ACTIVITY:
Repeat every record below exactly as written.

__________

Computed values

| compound | space group | case | theory | remark | result |
|---|---|---|---|---|---|
| GdLuTi₄Ir₄ | #123 | 1 + 1 superlattice | DFT (r2SCAN) | - | electronic DOS in a window of about ±0.4 eV centered on the Fermi energy 0.794 states/eV per atom; spin polarization ratio near the Fermi energy 2.41 %; highest spin magnetic moment among all atomic sites 7.330 μB |
| GdZn₂Ge₂ | #139 | - | BEEF-vdW | - | electronic DOS in a window of about ±0.4 eV centered on the Fermi energy 0.665 states/eV per atom; spin polarization ratio near the Fermi energy -52.64 %; highest spin magnetic moment among all atomic sites 6.708 μB |
| Pd2Si | Fm-3m | - | SCAN | - | electronic DOS in a window of about ±0.4 eV centered on the Fermi energy 0.468 states/eV per atom |
| NbNi₂ | #71 | - | LDA (VWN) | - | electronic DOS in a window of about ±0.4 eV centered on the Fermi energy 0.750 states/eV per atom |
| Zr₂ZnN | #63 | - | r²SCAN+SOC | - | electronic DOS in a window of about ±0.4 eV centered on the Fermi energy 0.420 states/eV per atom |
| Zr2Ir4SnSi | Amm2 | 1 + 1 superlattice | vdW-DF-cx | - | electronic DOS in a window of about ±0.4 eV centered on the Fermi energy 0.561 states/eV per atom |
| TiV2Mo | Immm | - | mBEEF | - | electronic DOS in a window of about ±0.4 eV centered on the Fermi energy 1.337 states/eV per atom |
| MnNiSe₂ | #115 | - | optPBE-vdW | - | electronic DOS in a window of about ±0.4 eV centered on the Fermi energy 0.838 states/eV per atom |
| ScTiAu₂ | #25 | 1 + 1 superlattice | HSEsol | - | electronic DOS in a window of about ±0.4 eV centered on the Fermi energy 0.442 states/eV per atom; spin polarization ratio near the Fermi energy -8.08 %; highest phonon frequency at q = 0 for the cell used in the calculation 229.4 cm⁻¹; highest spin magnetic moment among all atomic sites 0.827 μB |
| TaTiSi₂ | #26 | 2 + 2 superlattice | DFT (LDA) | - | electronic DOS in a window of about ±0.4 eV centered on the Fermi energy 0.521 states/eV per atom |
| AgAuF₄ | #47 | 1 + 1 superlattice | SCAN+rVV10 | - | electronic DOS in a window of about ±0.4 eV centered on the Fermi energy 0.417 states/eV per atom |
| InSn | #123 | 1 + 1 superlattice | DFT (LDA) | - | electronic DOS in a window of about ±0.4 eV centered on the Fermi energy 0.502 states/eV per atom |
| BaSrGa6Al2 | P4mm | 1 + 1 superlattice | DFT (r2SCAN) | - | electronic DOS in a window of about ±0.4 eV centered on the Fermi energy 0.260 states/eV per atom |
| Zr₂Mn₂GaGeC₂ | #187 | 1 + 1 superlattice | AM05 | - | electronic DOS in a window of about ±0.4 eV centered on the Fermi energy 0.562 states/eV per atom; spin polarization ratio near the Fermi energy -10.13 %; highest spin magnetic moment among all atomic sites 1.241 μB |
| MgLaCu2 | P63/mmc | - | PBEsol+SOC | - | electronic DOS in a window of about ±0.4 eV centered on the Fermi energy 0.687 states/eV per atom |
| TaNbS₄ | #156 | 4 + 4 superlattice | rVV10 | - | electronic DOS in a window of about ±0.4 eV centered on the Fermi energy 0.579 states/eV per atom |
| SrAgIn2Sn | I4mm | - | TASK | - | electronic DOS in a window of about ±0.4 eV centered on the Fermi energy 0.190 states/eV per atom |
| NbRu₂Al | #123 | - | hybrid DFT (HSE06) | - | electronic DOS in a window of about ±0.4 eV centered on the Fermi energy 0.087 states/eV per atom |
| Mo₆MgCd | #115 | 2 + 2 superlattice | DFT (r2SCAN) | doubtful: the average over energy may be far from the value at the Fermi level itself, and can even change the other way | electronic DOS in a window of about ±0.4 eV centered on the Fermi energy 0.718 states/eV per atom |
| Co₂InS₂ | #139 | - | vdW-DF2 | - | electronic DOS in a window of about ±0.4 eV centered on the Fermi energy 0.757 states/eV per atom; spin polarization ratio near the Fermi energy 16.68 %; highest spin magnetic moment among all atomic sites 0.684 μB |
| NbTaGa | #194 | - | DFT-PBEsol | - | electronic DOS in a window of about ±0.4 eV centered on the Fermi energy 0.729 states/eV per atom |
| TaNi3 | Pmmn | - | DFT (r2SCAN) | - | electronic DOS in a window of about ±0.4 eV centered on the Fermi energy 0.583 states/eV per atom |
| YbNiPtAs2 | Cmme | 1 + 1 superlattice | hybrid DFT (HSE06) | doubtful | electronic DOS in a window of about ±0.4 eV centered on the Fermi energy 0.329 states/eV per atom |
| Sr₂Pd₂Ga | #43 | - | r²SCAN+D3(BJ) | - | electronic DOS in a window of about ±0.4 eV centered on the Fermi energy 0.472 states/eV per atom |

__________

RESPONSE:
Computed values

| compound | space group | case | theory | remark | result |
|---|---|---|---|---|---|
| GdLuTi₄Ir₄ | #123 | 1 + 1 superlattice | DFT (r2SCAN) | - | electronic DOS in a window of about ±0.4 eV centered on the Fermi energy 0.794 states/eV per atom; spin polarization ratio near the Fermi energy 2.41 %; highest spin magnetic moment among all atomic sites 7.330 μB |
| GdZn₂Ge₂ | #139 | - | BEEF-vdW | - | electronic DOS in a window of about ±0.4 eV centered on the Fermi energy 0.665 states/eV per atom; spin polarization ratio near the Fermi energy -52.64 %; highest spin magnetic moment among all atomic sites 6.708 μB |
| Pd2Si | Fm-3m | - | SCAN | - | electronic DOS in a window of about ±0.4 eV centered on the Fermi energy 0.468 states/eV per atom |
| NbNi₂ | #71 | - | LDA (VWN) | - | electronic DOS in a window of about ±0.4 eV centered on the Fermi energy 0.750 states/eV per atom |
| Zr₂ZnN | #63 | - | r²SCAN+SOC | - | electronic DOS in a window of about ±0.4 eV centered on the Fermi energy 0.420 states/eV per atom |
| Zr2Ir4SnSi | Amm2 | 1 + 1 superlattice | vdW-DF-cx | - | electronic DOS in a window of about ±0.4 eV centered on the Fermi energy 0.561 states/eV per atom |
| TiV2Mo | Immm | - | mBEEF | - | electronic DOS in a window of about ±0.4 eV centered on the Fermi energy 1.337 states/eV per atom |
| MnNiSe₂ | #115 | - | optPBE-vdW | - | electronic DOS in a window of about ±0.4 eV centered on the Fermi energy 0.838 states/eV per atom |
| ScTiAu₂ | #25 | 1 + 1 superlattice | HSEsol | - | electronic DOS in a window of about ±0.4 eV centered on the Fermi energy 0.442 states/eV per atom; spin polarization ratio near the Fermi energy -8.08 %; highest phonon frequency at q = 0 for the cell used in the calculation 229.4 cm⁻¹; highest spin magnetic moment among all atomic sites 0.827 μB |
| TaTiSi₂ | #26 | 2 + 2 superlattice | DFT (LDA) | - | electronic DOS in a window of about ±0.4 eV centered on the Fermi energy 0.521 states/eV per atom |
| AgAuF₄ | #47 | 1 + 1 superlattice | SCAN+rVV10 | - | electronic DOS in a window of about ±0.4 eV centered on the Fermi energy 0.417 states/eV per atom |
| InSn | #123 | 1 + 1 superlattice | DFT (LDA) | - | electronic DOS in a window of about ±0.4 eV centered on the Fermi energy 0.502 states/eV per atom |
| BaSrGa6Al2 | P4mm | 1 + 1 superlattice | DFT (r2SCAN) | - | electronic DOS in a window of about ±0.4 eV centered on the Fermi energy 0.260 states/eV per atom |
| Zr₂Mn₂GaGeC₂ | #187 | 1 + 1 superlattice | AM05 | - | electronic DOS in a window of about ±0.4 eV centered on the Fermi energy 0.562 states/eV per atom; spin polarization ratio near the Fermi energy -10.13 %; highest spin magnetic moment among all atomic sites 1.241 μB |
| MgLaCu2 | P63/mmc | - | PBEsol+SOC | - | electronic DOS in a window of about ±0.4 eV centered on the Fermi energy 0.687 states/eV per atom |
| TaNbS₄ | #156 | 4 + 4 superlattice | rVV10 | - | electronic DOS in a window of about ±0.4 eV centered on the Fermi energy 0.579 states/eV per atom |
| SrAgIn2Sn | I4mm | - | TASK | - | electronic DOS in a window of about ±0.4 eV centered on the Fermi energy 0.190 states/eV per atom |
| NbRu₂Al | #123 | - | hybrid DFT (HSE06) | - | electronic DOS in a window of about ±0.4 eV centered on the Fermi energy 0.087 states/eV per atom |
| Mo₆MgCd | #115 | 2 + 2 superlattice | DFT (r2SCAN) | doubtful: the average over energy may be far from the value at the Fermi level itself, and can even change the other way | electronic DOS in a window of about ±0.4 eV centered on the Fermi energy 0.718 states/eV per atom |
| Co₂InS₂ | #139 | - | vdW-DF2 | - | electronic DOS in a window of about ±0.4 eV centered on the Fermi energy 0.757 states/eV per atom; spin polarization ratio near the Fermi energy 16.68 %; highest spin magnetic moment among all atomic sites 0.684 μB |
| NbTaGa | #194 | - | DFT-PBEsol | - | electronic DOS in a window of about ±0.4 eV centered on the Fermi energy 0.729 states/eV per atom |
| TaNi3 | Pmmn | - | DFT (r2SCAN) | - | electronic DOS in a window of about ±0.4 eV centered on the Fermi energy 0.583 states/eV per atom |
| YbNiPtAs2 | Cmme | 1 + 1 superlattice | hybrid DFT (HSE06) | doubtful | electronic DOS in a window of about ±0.4 eV centered on the Fermi energy 0.329 states/eV per atom |
| Sr₂Pd₂Ga | #43 | - | r²SCAN+D3(BJ) | - | electronic DOS in a window of about ±0.4 eV centered on the Fermi energy 0.472 states/eV per atom |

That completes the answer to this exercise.